--- WHAT YOU SHOULD DO ---
Looking at the listing below, retype exactly the lines starting at the one containing "HoO₄N [Pcca, No." and ending at the one containing "Ti₈Te [P-62m, No.", both included, and nothing else.

********************

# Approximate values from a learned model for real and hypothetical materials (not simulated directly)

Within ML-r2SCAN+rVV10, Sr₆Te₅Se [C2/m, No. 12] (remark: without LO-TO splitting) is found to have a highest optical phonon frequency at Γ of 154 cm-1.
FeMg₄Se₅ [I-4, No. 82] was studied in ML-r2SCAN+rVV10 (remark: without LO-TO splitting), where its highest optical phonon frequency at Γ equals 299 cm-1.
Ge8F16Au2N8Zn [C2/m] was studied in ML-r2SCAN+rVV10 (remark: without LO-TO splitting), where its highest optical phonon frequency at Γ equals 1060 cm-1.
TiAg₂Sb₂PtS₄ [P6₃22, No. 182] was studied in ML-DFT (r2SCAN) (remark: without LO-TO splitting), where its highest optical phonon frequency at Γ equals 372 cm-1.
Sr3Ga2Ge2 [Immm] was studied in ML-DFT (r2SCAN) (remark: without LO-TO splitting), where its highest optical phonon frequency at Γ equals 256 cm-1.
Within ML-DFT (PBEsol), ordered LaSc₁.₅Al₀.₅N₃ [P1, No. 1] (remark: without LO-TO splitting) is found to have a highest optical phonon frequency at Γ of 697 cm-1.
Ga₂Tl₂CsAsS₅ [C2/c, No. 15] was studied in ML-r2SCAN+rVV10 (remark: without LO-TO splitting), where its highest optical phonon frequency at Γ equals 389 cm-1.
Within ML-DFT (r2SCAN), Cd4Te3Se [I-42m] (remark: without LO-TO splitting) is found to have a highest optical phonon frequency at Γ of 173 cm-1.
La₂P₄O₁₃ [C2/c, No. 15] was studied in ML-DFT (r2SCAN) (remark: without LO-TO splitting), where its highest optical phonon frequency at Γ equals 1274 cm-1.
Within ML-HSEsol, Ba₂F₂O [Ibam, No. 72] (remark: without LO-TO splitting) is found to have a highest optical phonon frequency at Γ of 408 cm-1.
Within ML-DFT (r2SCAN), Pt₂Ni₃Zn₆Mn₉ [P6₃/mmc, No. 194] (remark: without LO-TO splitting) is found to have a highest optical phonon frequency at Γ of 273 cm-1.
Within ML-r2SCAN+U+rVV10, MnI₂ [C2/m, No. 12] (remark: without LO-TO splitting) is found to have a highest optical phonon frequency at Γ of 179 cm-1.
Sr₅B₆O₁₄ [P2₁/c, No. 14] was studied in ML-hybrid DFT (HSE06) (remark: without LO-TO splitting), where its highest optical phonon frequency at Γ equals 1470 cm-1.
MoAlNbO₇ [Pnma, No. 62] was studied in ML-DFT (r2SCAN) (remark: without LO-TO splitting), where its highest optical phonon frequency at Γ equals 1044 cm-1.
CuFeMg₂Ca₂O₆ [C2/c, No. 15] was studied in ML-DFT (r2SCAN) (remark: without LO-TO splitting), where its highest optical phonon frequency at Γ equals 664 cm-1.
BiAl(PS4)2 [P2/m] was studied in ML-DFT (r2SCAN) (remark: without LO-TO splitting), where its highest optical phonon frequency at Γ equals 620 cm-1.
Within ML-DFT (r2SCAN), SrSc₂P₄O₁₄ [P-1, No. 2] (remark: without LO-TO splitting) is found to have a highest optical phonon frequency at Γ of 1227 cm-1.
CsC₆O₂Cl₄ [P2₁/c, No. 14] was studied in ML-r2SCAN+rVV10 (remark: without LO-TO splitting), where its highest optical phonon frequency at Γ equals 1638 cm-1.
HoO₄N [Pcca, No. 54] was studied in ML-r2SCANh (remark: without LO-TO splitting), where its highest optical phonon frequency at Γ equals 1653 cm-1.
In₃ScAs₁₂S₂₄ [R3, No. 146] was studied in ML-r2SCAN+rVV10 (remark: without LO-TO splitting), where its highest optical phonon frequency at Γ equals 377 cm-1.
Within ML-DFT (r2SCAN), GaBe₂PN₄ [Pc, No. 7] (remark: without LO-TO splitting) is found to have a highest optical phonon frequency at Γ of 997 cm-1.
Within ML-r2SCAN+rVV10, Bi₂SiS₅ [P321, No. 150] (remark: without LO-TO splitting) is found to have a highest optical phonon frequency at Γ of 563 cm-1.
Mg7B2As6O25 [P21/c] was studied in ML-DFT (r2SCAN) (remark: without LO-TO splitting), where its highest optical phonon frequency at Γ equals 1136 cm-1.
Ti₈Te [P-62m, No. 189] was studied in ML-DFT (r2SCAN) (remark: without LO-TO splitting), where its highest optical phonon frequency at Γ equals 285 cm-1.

********************

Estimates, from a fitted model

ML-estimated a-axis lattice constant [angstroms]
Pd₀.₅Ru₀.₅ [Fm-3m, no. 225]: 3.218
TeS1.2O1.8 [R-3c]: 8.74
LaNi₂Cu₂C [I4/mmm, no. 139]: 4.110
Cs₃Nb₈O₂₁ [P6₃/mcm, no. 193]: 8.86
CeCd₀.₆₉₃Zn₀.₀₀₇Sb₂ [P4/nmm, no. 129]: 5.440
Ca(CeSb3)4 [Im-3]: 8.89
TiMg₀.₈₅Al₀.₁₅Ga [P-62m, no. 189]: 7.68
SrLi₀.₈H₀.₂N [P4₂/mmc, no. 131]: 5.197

********************

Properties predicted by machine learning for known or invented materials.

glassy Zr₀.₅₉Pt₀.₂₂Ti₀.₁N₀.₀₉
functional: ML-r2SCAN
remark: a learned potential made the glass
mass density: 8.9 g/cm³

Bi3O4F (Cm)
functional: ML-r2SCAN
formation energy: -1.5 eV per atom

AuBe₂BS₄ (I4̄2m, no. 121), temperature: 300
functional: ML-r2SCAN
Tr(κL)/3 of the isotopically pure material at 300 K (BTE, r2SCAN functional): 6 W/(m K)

********************

--- ANSWER BELOW ---
HoO₄N [Pcca, No. 54] was studied in ML-r2SCANh (remark: without LO-TO splitting), where its highest optical phonon frequency at Γ equals 1653 cm-1.
In₃ScAs₁₂S₂₄ [R3, No. 146] was studied in ML-r2SCAN+rVV10 (remark: without LO-TO splitting), where its highest optical phonon frequency at Γ equals 377 cm-1.
Within ML-DFT (r2SCAN), GaBe₂PN₄ [Pc, No. 7] (remark: without LO-TO splitting) is found to have a highest optical phonon frequency at Γ of 997 cm-1.
Within ML-r2SCAN+rVV10, Bi₂SiS₅ [P321, No. 150] (remark: without LO-TO splitting) is found to have a highest optical phonon frequency at Γ of 563 cm-1.
Mg7B2As6O25 [P21/c] was studied in ML-DFT (r2SCAN) (remark: without LO-TO splitting), where its highest optical phonon frequency at Γ equals 1136 cm-1.
Ti₈Te [P-62m, No. 189] was studied in ML-DFT (r2SCAN) (remark: without LO-TO splitting), where its highest optical phonon frequency at Γ equals 285 cm-1.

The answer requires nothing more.